Problem:
After finding the line with "Y 1.808 1.304 8.6" in the entries below, retype exactly each line from there through the line with "Y 7.233 4.265 17.661", including that final line.

---------- Supplied records ----------

Relaxed surfaces of Y3TaO7 (C2221)

Miller indices refer to the conventional cell with roughly a = 7.4 Å, b = 10.5 Å, c = 7.5 Å. A slab's termination, or an adsorbate's site, needn't be the most stable one. Unless it was free, the lattice is the bulk crystal's, which may come from another functional.

A (011) slab (56 O, 8 Ta and 24 Y atoms), relaxed in r2SCAN:
88
Lattice="7.5052 0 0 0 12.8567 0 0 0 26.6162" pbc="T T F"
O 0.005 2.531 7.623
O 6.019 5.275 7.831
O 1.586 5.269 7.957
O 2.285 11.822 7.989
O 4.444 9.152 8.137
O 3.795 2.232 8.256
O 5.22 11.922 8.289
O 7.414 8.611 8.388
Ta 7.484 4.242 8.511
Y 1.808 1.304 8.6
Y 5.779 1.344 8.691
Ta 3.763 10.792 8.678
Y 5.707 7.326 8.769
Y 0.333 10.782 8.845
Y 3.481 4.311 8.955
Y 1.664 7.412 9.022
O 0.079 0.149 9.431
O 2.157 9.645 9.459
O 3.711 6.546 9.557
O 1.515 3.321 9.685
O 6.207 3.39 9.794
O 0.008 5.926 9.876
O 4.006 11.07 10.613
O 2.452 0.874 10.706
O 5.33 0.96 10.864
O 5.959 7.681 11.095
O 0.005 10.684 11.058
O 3.721 4.197 11.182
O 1.444 7.642 11.293
Ta 3.82 0.01 11.738
Y 7.294 0.022 11.734
Ta 0.005 6.379 11.73
Y 2.069 9.78 11.698
Y 1.973 3.011 11.839
Y 3.991 6.518 11.797
Y 5.533 3.143 11.893
Y 5.6 9.774 11.856
O 1.258 5.1 12.371
O 5.937 5.345 12.378
O 7.49 2.164 12.52
O 3.816 8.717 12.532
O 2.431 11.85 12.669
O 5.316 11.938 12.702
O 3.735 1.542 12.926
O 7.488 7.034 13.691
O 1.563 9.495 13.914
O 6.184 9.583 13.947
O 3.737 6.412 14.096
O 0.063 12.715 14.084
O 2.185 3.231 14.238
O 5.011 3.477 14.245
Y 1.781 5.433 14.723
Y 0.238 2.058 14.819
Y 5.725 5.565 14.777
Y 1.848 11.659 14.76
Ta 3.758 2.197 14.886
Ta 0.067 8.566 14.878
Y 3.542 8.555 14.882
Y 5.822 11.653 14.918
O 5.197 0.934 15.323
O 7.473 4.379 15.434
O 2.207 0.895 15.521
O 3.757 10.749 15.558
O 1.577 7.617 15.752
O 6.205 7.702 15.91
O 0.254 10.362 16.003
O 3.76 2.651 16.74
O 2.455 5.186 16.822
O 5.268 5.255 16.931
O 7.464 2.03 17.059
O 3.832 8.427 17.185
O 5.91 11.788 17.157
Y 5.416 1.164 17.594
Y 7.233 4.265 17.661
Y 1.955 1.251 17.847
Y 4.086 10.65 17.772
Y 2.027 7.232 17.925
Ta 0.01 10.641 17.938
Y 5.561 7.272 18.016
Ta 3.731 4.334 18.105
O 3.662 12.822 18.228
O 1.467 9.511 18.327
O 0.042 6.344 18.361
O 0.691 12.28 18.479
O 6.038 9.611 18.627
O 5.339 3.307 18.659
O 2.266 3.301 18.786
O 3.757 6.045 18.993

A (110) slab (28 O, 4 Ta and 12 Y atoms), relaxed in r2SCAN with the first 19 atoms held:
44
Lattice="6.4497 0 0 0 7.4314 0 0 0 27.3934" pbc="T T F"
O 2.384 0.316 11.437
Ta 4.258 0 11.744
Y 0.817 1.917 11.757
Ta 4.274 3.716 11.766
Y 1.266 5.633 11.754
O 6.149 4.032 12.073
O 3.695 5.574 12.164
O 6.208 7.249 12.255
O 3.96 3.4 13.639
O 4.112 0.182 13.754
O 1.099 1.858 14.021
O 1.191 5.574 13.955
Y 6.308 0 14.609
Y 3.299 5.514 14.596
Y 3.151 1.799 15.019
Y 0.142 3.716 15.005
O 5.35 5.574 15.594
O 5.259 1.858 15.659
O 2.338 3.898 15.86
O 6.286 0.025 7.74
O 3.143 5.592 7.901
O 3.171 1.785 8.129
Y 5.26 5.662 8.474
Y 1.881 7.402 8.543
Y 5.184 1.585 8.896
Y 2.355 3.705 8.97
O 0.776 2.029 9.524
O 0.89 5.495 9.538
O 4.516 3.872 9.716
O 4.554 7.091 9.886
O 2.357 3.517 11.274
O 4.814 1.84 11.357
O 2.267 7.134 15.859
O 0.145 3.629 17.244
O 2.844 1.81 17.33
Ta 2.199 7.377 17.686
O 0.3 0.346 17.825
Y 5.199 1.983 17.831
Y 5.616 5.59 17.831
Ta 2.147 3.676 17.974
O 4.063 4.006 18.31
O 1.615 5.593 18.264
O 4.009 7.134 18.292
O 1.474 2.828 19.384

A (021) slab (42 O, 6 Ta and 18 Y atoms), relaxed in r2SCAN with the first 27 atoms held:
66
Lattice="7.5052 0 0 -3.7526 9.0963 0 0 0 28.9795" pbc="T T F"
O 0 6.723 11.936
O -1.354 3.543 12.672
O -2.399 8.052 12.728
O 1.536 3.62 12.796
O 2.217 8.194 12.758
Y -1.747 5.902 12.997
Y 1.747 5.998 13.066
O 0 1.102 13.456
O 3.753 5.322 13.92
O 3.753 0.728 13.986
Ta -0.014 3.025 13.953
Y 3.509 3.025 13.953
O 0 4.948 14.451
Y 1.747 0.052 14.841
Y 5.758 0.149 14.909
O 1.536 2.431 15.111
O -1.536 6.952 15.148
O 6.151 2.507 15.235
O 1.354 7.095 15.179
O 3.753 8.423 15.971
Ta 0.014 6.061 16.096
Y 3.996 6.061 16.096
O 3.753 3.698 16.221
O 2.399 0.518 16.957
O 1.354 5.027 17.013
O -1.536 5.169 17.044
O 5.288 0.595 17.081
O -0.068 0.312 7.831
O 2.162 6.421 8.598
O -2.189 6.517 8.588
Y 2.09 8.597 8.845
Y -2.188 8.713 8.873
O 3.743 3.862 9.238
Ta 3.726 5.744 9.542
O -0.048 8.426 9.572
Y -0.225 6.032 9.829
O 0.009 3.889 9.913
O 3.733 7.805 10.256
Y 5.536 3.135 10.599
O 5.949 0.845 10.749
Y 1.976 3.219 10.667
O 1.339 0.966 10.766
O 5.253 5.401 10.883
O 2.486 5.432 11.027
O 3.755 2.311 11.723
Y 3.974 0.06 11.792
Ta 3.758 9.032 11.787
Y 2.017 2.796 17.221
Y 5.498 2.878 17.38
O 0.032 7.232 17.698
Y 3.537 9.031 18.055
O 3.756 6.811 18.153
Ta 3.693 0.016 18.41
O 0.051 2.18 18.356
O 3.685 2.005 18.817
O 2.074 3.981 19.132
Y 1.767 6.254 19.052
Y -1.862 6.176 19.269
O -1.529 8.452 19.432
O 1.588 8.519 19.357
O 5.524 3.587 19.794
O 0.033 5.469 20.141
Y 0.247 3.376 20.246
Ta 3.553 3.583 20.244
O 3.739 5.444 20.473
O 2.39 2.936 21.495

A (111) slab (42 O, 6 Ta and 18 Y atoms), relaxed in r2SCAN with the first 29 atoms held:
66
Lattice="6.4497 0 0 2.083 9.617 0 0 0 30.1345" pbc="T T F"
O 6.149 4.851 12.242
O 1.099 1.935 12.367
O 4.573 8.631 12.497
Y 7.715 6.291 13.011
Y 3.151 1.256 13.101
O 3.96 3.368 13.051
O 3.695 5.985 13.29
O 5.259 0.895 13.633
Ta 4.258 7.687 14.145
O 2.384 8.126 14.108
Y 6.591 2.746 14.307
O 6.208 7.222 14.424
O 1.191 4.848 14.675
O 4.838 9.375 15.017
O 2.338 2.343 15.083
Y 3.299 4.396 15.132
Y 7.267 9.16 15.372
O 4.112 6.552 15.814
O 5.35 3.808 15.941
O 0.242 1.11 16.011
Y 6.308 5.868 16.359
Ta 2.191 0.927 16.521
O 4.066 0.976 16.959
O 7.549 7.677 17.084
O 2.49 4.757 17.214
Y 5.632 2.416 17.728
Y 3.151 6.998 17.817
O 3.96 9.111 17.768
O 1.612 2.11 18.007
O 4.777 2.766 7.771
O 3.504 6.259 7.892
Y 5.006 4.934 8.419
Y 1.398 0.665 8.506
O 3.576 0.117 8.583
O 7.031 5.205 9.099
Ta 4.281 1.798 9.284
O 2.393 2.36 9.401
Y 2.32 6.575 9.61
O 6.241 1.472 9.714
O 3.248 8.781 9.896
O 4.753 3.566 10.296
O 4.491 6.244 10.444
Y 5.398 8.299 10.495
Y 0.79 3.519 10.603
O 4.145 0.78 11.106
O 7.437 7.726 11.238
O 2.339 4.959 11.279
Y 6.269 0.161 11.697
Ta 4.288 4.767 11.789
O 5.308 6.698 18.299
O 6.676 4.297 18.372
Ta 2.061 3.937 19.048
Y 6.493 8.526 18.969
O 4.123 3.359 19.223
O 5.571 1.03 19.519
Y 1.234 0.474 19.669
O 3.097 5.626 19.712
O 2.229 8.074 19.76
Y 5.4 5.302 19.857
O 3.177 0.009 20.42
O 2.016 2.471 20.451
O 1.035 4.756 20.659
Y 4.024 1.831 20.794
O 6.401 7.107 20.767
Ta 1.775 6.572 20.968
O 2.436 6.787 22.58

A (111) slab (70 O, 10 Ta and 30 Y atoms), relaxed in r2SCAN with the first 29 atoms held:
110
Lattice="6.4497 0 0 2.083 9.617 0 0 0 39.5682" pbc="T T F"
O 4.066 0.976 16.959
O 7.549 7.677 17.084
O 2.49 4.757 17.214
Y 5.632 2.416 17.728
Y 3.151 6.998 17.817
O 3.96 9.111 17.768
O 1.612 2.11 18.007
O 5.259 6.637 18.35
O 6.751 4.251 18.825
Ta 2.175 3.812 18.862
Y 6.591 8.488 19.024
O 4.125 3.348 19.141
O 5.558 0.973 19.391
O 2.755 5.5 19.734
Y 1.216 0.521 19.849
O 2.338 8.086 19.8
Y 5.184 5.286 20.089
O 2.029 2.677 20.531
O 6.691 6.853 20.728
O 5.35 9.55 20.658
Y 4.225 1.994 21.076
Ta 2.191 6.67 21.238
O 4.066 6.719 21.676
O 5.466 3.803 21.801
O 0.407 0.883 21.931
Y 5.632 8.159 22.445
Y 1.068 3.124 22.534
O 1.877 5.237 22.484
O 8.062 7.853 22.724
O 4.86 2.703 7.803
O 3.568 6.181 7.942
Y 1.442 0.602 8.511
Y 5.074 4.865 8.451
O 3.629 0.053 8.608
O 7.091 5.16 9.125
Ta 4.337 1.726 9.308
O 2.449 2.297 9.401
Y 2.379 6.513 9.645
O 6.297 1.401 9.741
O 3.288 8.699 9.872
O 4.795 3.503 10.332
O 4.583 6.191 10.526
Y 5.427 8.281 10.545
Y 0.85 3.443 10.604
O 4.193 0.742 11.131
O 2.417 4.866 11.301
O 7.475 7.678 11.26
Y 6.345 0.1 11.76
Ta 4.358 4.705 11.823
O 6.238 4.688 12.303
O 1.13 1.958 12.353
O 4.46 8.692 12.481
Y 7.743 6.248 13.01
Y 3.169 1.275 13.103
O 4.076 3.342 13.178
O 3.722 5.958 13.283
O 5.286 0.874 13.641
Ta 4.252 7.66 14.147
O 2.374 8.094 14.115
Y 6.564 2.8 14.253
O 6.198 7.213 14.366
O 1.207 4.866 14.706
O 4.845 9.363 15.009
O 2.329 2.343 15.079
Y 3.311 4.382 15.152
Y 7.266 9.162 15.384
O 4.117 6.569 15.814
O 0.24 1.105 16.013
O 5.365 3.827 15.959
Y 6.321 5.865 16.368
Ta 2.181 0.926 16.51
O 3.175 2.764 23.062
O 4.661 0.381 23.518
Ta 2.178 9.57 23.583
Y 4.46 4.613 23.694
O 4.118 9.094 23.829
O 5.54 6.706 24.13
O 0.661 1.646 24.461
O 6.715 4.216 24.527
Y 7.634 6.289 24.634
Y 3.096 1.382 24.784
O 2.024 8.399 25.23
O 3.21 5.618 25.3
O 4.586 3.004 25.449
Y 4.244 7.671 25.777
Ta 6.543 2.883 25.968
O 5.487 9.5 26.438
O 1.975 2.723 26.499
O 6.969 6.617 26.827
O 6.145 1.368 27.132
Y 3.523 4.305 27.085
Y 7.506 8.824 27.212
O 6.01 4.04 27.458
O 3.224 8.566 27.679
O 4.606 6.172 27.779
Y 2.324 0.799 28.307
Ta 6.434 5.809 28.593
O 2.039 5.231 28.693
O 3.513 2.931 28.913
O 4.484 0.33 29.142
Y 5.596 2.326 29.069
O 7.476 7.51 29.241
Y 3.312 7.184 29.267
O 1.108 1.872 29.775
O 6.388 4.325 29.931
O 5.374 6.646 30.125
O 4.29 8.999 30.148
Y 1.973 3.668 30.214
Ta 6.11 8.496 30.402
O 6.714 8.815 32.018

A (332) slab (84 O, 12 Ta and 36 Y atoms), relaxed in r2SCAN with the first 49 atoms held:
132
Lattice="6.4497 0 0 -2.2836 25.418 0 0 0 25.9049" pbc="T T F"
O 6.208 1.066 11.036
O 1.782 14.299 11.116
O 4.838 3.292 11.219
O 0.984 7.443 11.375
Y 1.941 9.545 11.404
O 2.975 20.12 11.433
Y 0.817 3.147 11.608
Y 3.349 15.857 11.605
O -1.093 24.198 11.723
O 3.182 11.457 11.78
Y 4.308 22.064 11.752
O 2.325 4.805 11.945
O -0.672 15.608 11.936
O -0.407 12.993 12.186
O 4.467 17.864 12.343
Y 1.015 23.838 12.256
O 4.112 0.665 12.526
Ta 4.274 4.72 12.48
O 4.573 8.612 12.45
Ta -0.108 17.439 12.46
Y 5.234 10.926 12.627
O 0.054 21.813 12.589
O 1.841 17.035 12.821
O -0.301 4.849 12.901
O 0.471 19.26 13.004
Y 6.308 0.095 13.189
O 0.892 10.67 13.218
O 3.067 23.411 13.16
Y 1.266 6.407 13.39
Y 2.9 19.115 13.392
Y 2.225 12.614 13.536
O 3.274 14.748 13.507
O 1.099 2.007 13.565
O 3.695 6.158 13.721
O 4.408 20.773 13.729
O 3.96 3.543 13.971
Y -1.068 14.388 14.041
O 2.384 8.414 14.127
Ta 4.258 7.989 14.245
O 0.206 24.58 14.235
O -0.255 16.633 14.311
Ta -0.092 20.688 14.265
Y 3.151 1.476 14.412
O 4.421 12.363 14.374
O -0.242 7.585 14.605
O 1.782 20.817 14.686
O 4.838 9.81 14.789
O 0.984 13.961 14.945
Y 1.941 16.063 14.973
O 2.736 22.269 7.589
O 3.028 14.316 7.759
O 1.36 1.148 7.985
Y 3.411 9.623 7.987
O 1.539 10.746 8.137
Y -1.593 22.278 8.133
O 5.542 9.201 8.173
O -1.189 17.866 8.152
O 0.167 23.506 8.274
O 3.228 4.983 8.368
Y 4.437 15.742 8.387
Y 2.345 2.876 8.452
O 4.398 11.48 8.579
Y 0.897 17.503 8.771
O 4.487 2.269 8.876
Ta -0.217 10.851 8.875
Ta 1.981 23.368 8.897
O -0.045 6.467 8.978
O 1.959 19.412 8.987
Y 5.203 4.655 9.187
O 0.087 15.465 9.166
O 3.884 23.869 9.206
Y 2.772 13.008 9.32
O 0.348 12.667 9.438
O 0.851 4.012 9.61
O 3.138 8.533 9.711
O 3.036 16.899 9.653
Y 3.969 18.927 9.731
Y -0.954 25.367 9.686
O -1.233 21 9.811
Y 1.956 6.022 9.855
O 1.484 25.044 9.992
O 4.397 14.288 10.156
Y 5.42 7.836 10.328
O 1.836 22.378 10.442
Ta 4.35 1.428 10.579
O 2.434 1.918 10.582
O -0.105 10.106 10.595
Ta -0.078 14.155 10.651
O 0.111 18.156 10.662
Y 0.922 20.317 10.743
O 4.416 5.944 10.867
Y -0.145 3.375 14.998
O 5.225 1.32 15.185
O 1.191 5.232 15.157
Y 0.742 9.653 15.209
O 3.364 17.946 15.24
Y 3.324 22.392 15.162
O -0.696 22.123 15.449
O 2.269 11.348 15.491
O -1.998 24.436 15.746
O -0.282 19.543 15.832
Y 3.168 4.955 16.121
Ta 4.197 11.2 16.118
O 1.937 2.9 16.203
O 4.105 7.215 16.188
O 4.55 15.296 16.16
Ta -0.098 23.878 16.171
Y -0.987 17.462 16.329
O 1.811 23.57 16.265
O 5.278 4.553 16.492
O -0.384 11.456 16.502
Y 0.033 6.408 16.596
O 1.155 17.161 16.73
O 2.851 0.345 16.817
Y 5.218 0.029 16.891
Y 1.23 12.84 16.854
Y 2.513 18.945 16.917
O 3.329 21.055 16.935
O 0.944 8.462 17.039
O 3.511 12.767 17.324
O 3.746 9.925 17.367
Y -1.177 20.841 17.463
Ta 1.861 1.743 17.712
O 2.006 5.974 17.657
Y 2.802 7.959 17.762
Ta 4.597 14.311 17.78
O 4.454 18.758 17.812
O -0.558 23.035 17.788
O 0.15 1.16 18.125
O -0.075 13.931 18.158
O 2.824 2.377 19.029
O 3.845 15.309 19

A (312) slab (84 O, 12 Ta and 36 Y atoms), relaxed in r2SCAN with the first 58 atoms held:
132
Lattice="9.84 0 0 2.8817 14.6054 0 0 0 29.0039" pbc="T T F"
O 4.683 10.914 11.937
O 2.827 3.305 12.073
Y 10.458 3.767 12.282
O 5.266 4.23 12.319
O 7.08 6.12 12.337
Y 12.629 14.499 12.257
O 4.476 1.313 12.374
O 8.045 13.211 12.451
O 7.456 10.375 12.592
Y 2.353 10.881 12.564
O 9.957 11.222 12.627
Y 1.534 7.409 12.653
O 5.641 8.47 12.806
O 8.179 3.867 13.037
O 7.716 0.445 13.211
O 9.097 7.84 13.189
Y 4.961 6.405 13.436
Ta 4.242 2.989 13.484
Ta 5.673 10.28 13.462
Y 6.306 14.123 13.575
O 10.598 5.521 13.735
O 12.099 12.731 13.757
O 10.276 2.274 13.973
O 11.302 9.271 14.109
Y 8.382 5.859 14.293
Y 9.093 9.733 14.318
O 3.111 7.279 14.409
O 3.9 10.196 14.355
O 5.714 12.086 14.373
O 3.798 4.571 14.487
O 3.209 1.736 14.627
Y 7.946 2.242 14.599
O 5.71 2.582 14.663
Y 10.008 13.375 14.689
O 4.275 14.436 14.841
O 6.813 9.833 15.073
O 6.351 6.41 15.247
O 7.732 13.806 15.225
Ta 1.426 1.64 15.498
Ta 2.877 8.955 15.52
Y 3.596 12.371 15.472
Y 2.059 5.484 15.611
O 7.852 4.091 15.793
O 9.233 11.487 15.771
O 8.911 8.24 16.009
O 7.055 0.631 16.144
Y 7.016 11.825 16.329
Y 4.846 1.093 16.354
O 9.493 1.556 16.39
O 1.467 3.446 16.409
O 11.585 13.245 16.445
O 2.432 10.537 16.523
Y 6.58 8.207 16.635
Y 5.761 4.736 16.725
O 1.843 7.702 16.663
O 4.344 8.548 16.699
O 9.868 5.796 16.877
O 2.566 1.193 17.108
O 8.677 9.437 7.686
O 9.927 13.651 7.913
O 9.949 4.128 8.341
O 11.211 6.982 8.367
Y 7.73 13.708 8.691
Y 6.982 9.929 8.792
Y 10.27 9.091 8.923
O 11.168 11.222 8.893
O 5.558 14.124 9.023
O 4.769 10.453 9.153
Ta 10.245 5.73 9.313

----------

Task answer:
Y 1.808 1.304 8.6
Y 5.779 1.344 8.691
Ta 3.763 10.792 8.678
Y 5.707 7.326 8.769
Y 0.333 10.782 8.845
Y 3.481 4.311 8.955
Y 1.664 7.412 9.022
O 0.079 0.149 9.431
O 2.157 9.645 9.459
O 3.711 6.546 9.557
O 1.515 3.321 9.685
O 6.207 3.39 9.794
O 0.008 5.926 9.876
O 4.006 11.07 10.613
O 2.452 0.874 10.706
O 5.33 0.96 10.864
O 5.959 7.681 11.095
O 0.005 10.684 11.058
O 3.721 4.197 11.182
O 1.444 7.642 11.293
Ta 3.82 0.01 11.738
Y 7.294 0.022 11.734
Ta 0.005 6.379 11.73
Y 2.069 9.78 11.698
Y 1.973 3.011 11.839
Y 3.991 6.518 11.797
Y 5.533 3.143 11.893
Y 5.6 9.774 11.856
O 1.258 5.1 12.371
O 5.937 5.345 12.378
O 7.49 2.164 12.52
O 3.816 8.717 12.532
O 2.431 11.85 12.669
O 5.316 11.938 12.702
O 3.735 1.542 12.926
O 7.488 7.034 13.691
O 1.563 9.495 13.914
O 6.184 9.583 13.947
O 3.737 6.412 14.096
O 0.063 12.715 14.084
O 2.185 3.231 14.238
O 5.011 3.477 14.245
Y 1.781 5.433 14.723
Y 0.238 2.058 14.819
Y 5.725 5.565 14.777
Y 1.848 11.659 14.76
Ta 3.758 2.197 14.886
Ta 0.067 8.566 14.878
Y 3.542 8.555 14.882
Y 5.822 11.653 14.918
O 5.197 0.934 15.323
O 7.473 4.379 15.434
O 2.207 0.895 15.521
O 3.757 10.749 15.558
O 1.577 7.617 15.752
O 6.205 7.702 15.91
O 0.254 10.362 16.003
O 3.76 2.651 16.74
O 2.455 5.186 16.822
O 5.268 5.255 16.931
O 7.464 2.03 17.059
O 3.832 8.427 17.185
O 5.91 11.788 17.157
Y 5.416 1.164 17.594
Y 7.233 4.265 17.661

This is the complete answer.